§ **Your task**: Which lines below hold the word "rise"? Report each one.

-- Dataset records follows --

Computed values

Crystal & System & Functional & Remark & Result \\
\hline
reaction Si(CH3)2(N(C(CH3)(NCH3))(CH3))* → Me-amd* + Si(CH3)2* on Ru(0001) & Me-amd: N,N'-dimethylacetamidinate & rev-vdW-DF2 & this method missed its lab check & E$_a$ from the adsorbed reactant 0.41 eV \\
the reaction SiHF3* → SiF3* + H* on Mo(321) & - & RPBE//rev-vdW-DF2 & the path may rise further; it probably has a faster way to split; only an estimate, as no saddle converged; the reactant is unbound in this method, so this means little & E$_a$ from the adsorbed reactant 0.40 eV \\
the reaction Mo(NH)F4* → MoF4* + NH* on Mo/N-terminated β-Mo2N(001) & - & RPBE//rev-vdW-DF2 & - & E$_a$ from the adsorbed reactant 1.64 eV \\
AlF$_2$* → AlF* + F* on the Al-terminated Al$_3$Ti(110) surface & - & rev-vdW-DF2 & this method missed its lab check & E$_a$ from the adsorbed reactant 0.59 eV \\
SiClF* decomposition to SiCl* + F* on the Si termination of C49-TiSi$_2$(021) in the a < c < b cell setting & - & rev-vdW-DF2 & this method missed its lab check & E$_a$ from the adsorbed reactant 0.84 eV \\
OH* dissociation into H* and O* on CH$_3$C-covered Rh(111) (CH$_3$C coverage 6.0 nm⁻²) & 1.01 nm² cell & optB88-vdW//rev-vdW-DF2 & the same calculation in rev-vdW-DF2 missed its lab check on clean surfaces' barriers & E$_a$ from the adsorbed reactant 0.98 eV; reverse E$_a$ relative to isolated adsorbed products 1.11 eV; ΔE$_a$,app (covered − clean), with gas-phase reference states 0.10 eV \\
AlBrI$_2$* → AlI$_2$* + Br* on the Al-terminated Al$_3$Ta(110) surface & - & rev-vdW-DF2 & this method missed its lab check & E$_a$ from the adsorbed reactant 0.39 eV; apparent activation energy relative to the gas-phase reactant -2.22 eV \\
reaction Al(CH3CH(CH2)CH3)2(EtCp)* → Al(CH3CH(CH2)CH3)(EtCp)* + CH3CH(CH2)CH3* on Al/Ni-terminated NiAl(110) & - & optB88-vdW//rev-vdW-DF2 & the same calculation in rev-vdW-DF2 missed its lab check & E$_a$ from the adsorbed reactant 0.19 eV; apparent activation energy relative to the gas-phase reactant -1.21 eV \\
decomposition of adsorbed CH$_3$C(CH$_3$)CH$_3$ to adsorbed CH$_3$C(CH$_2$)CH$_3$ and adsorbed H on the nitrogen-terminated (10-11) face of ε-TaN & - & RPBE//rev-vdW-DF2 & - & E$_a$ from the adsorbed reactant 0.06 eV \\
surface decomposition of SiH$_2$I* to SiHI* + H* on the Si termination of tetragonal-phase MoSi$_2$(112) & - & RPBE//rev-vdW-DF2 & - & E$_a$ from the adsorbed reactant 0.82 eV \\
reaction Co(iPr-dad)* → Co* + iPr-dad* on Si-terminated CoSi2(111) & iPr-dad: 1,4-diisopropyl-1,4-diazabutadiene & rev-vdW-DF2 & this method missed its lab check; the saddle has no imaginary mode on a rigid slab; the surface itself rearranges; a much lower path may exist; DFT didn't follow the whole path & E$_a$ from the adsorbed reactant 1.36 eV \\
dissociation step *CF$_3$C(O)CC(O)CF(O)O → *CF$_3$C(O)CCO + *OCFO on the (111) facet of Cu & - & r2SCAN+rVV10//rev-vdW-DF2 & the same calculation in rev-vdW-DF2 missed its lab check & E$_a$ from the adsorbed reactant 0.68 eV \\
dissociation of adsorbed CH$_3$O into adsorbed HCHO and an adsorbed H atom on Si-terminated IrSi(011) (axes b < a < c) & - & RPBE//rev-vdW-DF2 & - & E$_a$ from the adsorbed reactant 1.51 eV \\
reaction CH3OH* → CH3* + OH* on Ir(111) precovered with 1.9 (EtCp) per nm² & 1.61 nm² cell & r2SCAN+rVV10//rev-vdW-DF2 & the same calculation in rev-vdW-DF2 missed its lab check on clean surfaces' barriers & E$_a$ from the adsorbed reactant 1.95 eV; reverse E$_a$ relative to isolated adsorbed products 2.17 eV; apparent activation energy relative to the gas-phase reactant 1.28 eV \\
bond-breaking step that turns adsorbed TiBr$_2$ into adsorbed TiBr plus bromine adatom on N/Ti-terminated TiN(100) & - & r2SCAN+rVV10//rev-vdW-DF2 & the same calculation in rev-vdW-DF2 missed its lab check & E$_a$ from the adsorbed reactant 1.35 eV \\
the reaction SiFI2* → SiI2* + F* on Ni-terminated δ-Ni2Si(100) (axes b < a < c) & - & optB88-vdW//rev-vdW-DF2 & the same calculation in rev-vdW-DF2 missed its lab check & E$_a$ from the adsorbed reactant 1.51 eV \\
decomposition of adsorbed SiHOCH(CH$_2$N(CH$_3$)$_2$)(CH$_3$) to adsorbed dmap and adsorbed SiH on the Ni/Si-terminated (111) surface of NiSi & dmap: 1-dimethylamino-2-propoxide & optB88-vdW//rev-vdW-DF2 & the same calculation in rev-vdW-DF2 missed its lab check; the surface itself rearranges; the saddle has no imaginary mode on a rigid slab; the barrier may be too low, as DFT didn't follow the whole path & E$_a$ from the adsorbed reactant 0.01 eV \\
CH$_2$NH$_2$* → CH$_2$NH* + H* on the Si-terminated Mo$_3$Si(110) surface & - & rev-vdW-DF2 & this method missed its lab check & E$_a$ from the adsorbed reactant 1.27 eV \\
CH$_3$CHCO* → CH$_2$CHCO* + H* on Co(0001) & - & rev-vdW-DF2 & this method missed its lab check & E$_a$ from the adsorbed reactant 0.56 eV; apparent activation energy relative to the gas-phase reactant -1.06 eV \\
the reaction SiHN(CH3)2* → N(CH3)2* + SiH* on Si-terminated PtSi(011) (axes b < a < c) & - & rev-vdW-DF2 & this method missed its lab check & E$_a$ from the adsorbed reactant 0.56 eV \\
surface reaction Si(CH$_3$)$_3$(N(CH$_3$)$_2$)(ads) → Si(CH$_3$)$_3$(ads) + N(CH$_3$)$_2$(ads) on W(110) & - & RPBE//rev-vdW-DF2 & only an estimate, as no saddle converged; the reactant is unbound in this method, so this means little & E$_a$ from the adsorbed reactant 1.04 eV \\
dissociation of adsorbed Ta(N(CH$_3$)$_2$)5 into adsorbed Ta(N(CH$_3$)$_2$)4 and N(CH$_3$)$_2$ on Si-terminated TaSi$_2$(10-12) & - & RPBE//rev-vdW-DF2 & the reactant is unbound in this method, so this means little & E$_a$ from the adsorbed reactant 1.08 eV \\
C6* (ring) → C6* (chain) on NiSi$_2$(111) (Si-terminated) & chain-C6: a chain of bare carbon atoms, ring-C6: a ring of bare carbon atoms & RPBE//rev-vdW-DF2 & the surface itself rearranges & E$_a$ from the adsorbed reactant 0.63 eV \\
surface step Al(acac)I2(ads) → Al(acac)I(ads) + I(ads) on CoAl(110) (Al/Co termination) & acac: acetylacetonate & RPBE//rev-vdW-DF2 & an adsorbate has partly split; the barrier may be far too high, as the path may not begin at the reactant's lowest pose & E$_a$ from the adsorbed reactant 1.98 eV \\
reaction CO* → C* + O* on Ru/Si-terminated CsCl-type RuSi(110) & - & optB88-vdW//rev-vdW-DF2 & the same calculation in rev-vdW-DF2 missed its lab check; a much lower path may exist & E$_a$ from the adsorbed reactant 2.78 eV; apparent activation energy relative to the gas-phase reactant 1.06 eV \\
reaction Cu(iPr-amd)* → Cu* + iPr-amd* on Al-terminated θ-CuAl2(001) precovered with 6.6 CH3 per nm² & 1.83 nm² cell, iPr-amd: N,N'-diisopropylacetamidinate & optB88-vdW//rev-vdW-DF2 & the same calculation in rev-vdW-DF2 missed its lab check on clean surfaces' barriers; the surface itself rearranges; the layer rearranges into a higher form than its reference, and a lower one may exist & E$_a$ from the adsorbed reactant 1.25 eV; apparent activation energy relative to the gas-phase reactant -2.25 eV; ΔE$_a$,app (covered − clean), with gas-phase reference states 1.61 eV \\
transfer of one CH$_3$C(CH$_2$)CH$_3$ ligand from adsorbed Ir(CH$_3$C(CH$_2$)CH$_3$)F$_5$ onto the Al/Ir-terminated IrAl(110) surface to leave adsorbed IrF$_5$ & - & optB88-vdW//rev-vdW-DF2 & the same calculation in rev-vdW-DF2 missed its lab check; the path may rise further; only an estimate, as no saddle converged & E$_a$ from the adsorbed reactant 0.25 eV \\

-- Dataset records concluded --

§ **Task output**:
the reaction SiHF3* → SiF3* + H* on Mo(321) & - & RPBE//rev-vdW-DF2 & the path may rise further; it probably has a faster way to split; only an estimate, as no saddle converged; the reactant is unbound in this method, so this means little & E$_a$ from the adsorbed reactant 0.40 eV \\
transfer of one CH$_3$C(CH$_2$)CH$_3$ ligand from adsorbed Ir(CH$_3$C(CH$_2$)CH$_3$)F$_5$ onto the Al/Ir-terminated IrAl(110) surface to leave adsorbed IrF$_5$ & - & optB88-vdW//rev-vdW-DF2 & the same calculation in rev-vdW-DF2 missed its lab check; the path may rise further; only an estimate, as no saddle converged & E$_a$ from the adsorbed reactant 0.25 eV \\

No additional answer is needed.